## Exercise
Everything from the line containing "energy 2.1 eV |" through the last line of the records must be returned verbatim, and nothing outside that range.

## Data extract

---

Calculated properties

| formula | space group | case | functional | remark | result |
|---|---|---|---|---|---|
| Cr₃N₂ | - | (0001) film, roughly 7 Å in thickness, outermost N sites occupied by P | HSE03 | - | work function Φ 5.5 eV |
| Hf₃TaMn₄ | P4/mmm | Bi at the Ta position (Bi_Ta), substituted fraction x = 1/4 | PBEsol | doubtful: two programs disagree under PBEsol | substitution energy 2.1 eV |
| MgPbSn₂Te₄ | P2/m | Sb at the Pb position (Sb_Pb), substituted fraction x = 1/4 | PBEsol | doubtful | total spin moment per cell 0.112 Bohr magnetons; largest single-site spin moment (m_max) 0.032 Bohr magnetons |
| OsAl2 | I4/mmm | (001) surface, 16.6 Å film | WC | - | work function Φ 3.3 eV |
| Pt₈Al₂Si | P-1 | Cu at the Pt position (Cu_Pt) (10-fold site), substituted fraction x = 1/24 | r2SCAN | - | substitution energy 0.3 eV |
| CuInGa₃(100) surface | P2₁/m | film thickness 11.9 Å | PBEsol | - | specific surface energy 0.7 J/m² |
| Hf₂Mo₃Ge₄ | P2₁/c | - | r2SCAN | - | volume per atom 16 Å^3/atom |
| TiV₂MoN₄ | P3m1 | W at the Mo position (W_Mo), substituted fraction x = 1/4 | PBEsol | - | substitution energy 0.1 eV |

---

## Task result
| Hf₃TaMn₄ | P4/mmm | Bi at the Ta position (Bi_Ta), substituted fraction x = 1/4 | PBEsol | doubtful: two programs disagree under PBEsol | substitution energy 2.1 eV |
| MgPbSn₂Te₄ | P2/m | Sb at the Pb position (Sb_Pb), substituted fraction x = 1/4 | PBEsol | doubtful | total spin moment per cell 0.112 Bohr magnetons; largest single-site spin moment (m_max) 0.032 Bohr magnetons |
| OsAl2 | I4/mmm | (001) surface, 16.6 Å film | WC | - | work function Φ 3.3 eV |
| Pt₈Al₂Si | P-1 | Cu at the Pt position (Cu_Pt) (10-fold site), substituted fraction x = 1/24 | r2SCAN | - | substitution energy 0.3 eV |
| CuInGa₃(100) surface | P2₁/m | film thickness 11.9 Å | PBEsol | - | specific surface energy 0.7 J/m² |
| Hf₂Mo₃Ge₄ | P2₁/c | - | r2SCAN | - | volume per atom 16 Å^3/atom |
| TiV₂MoN₄ | P3m1 | W at the Mo position (W_Mo), substituted fraction x = 1/4 | PBEsol | - | substitution energy 0.1 eV |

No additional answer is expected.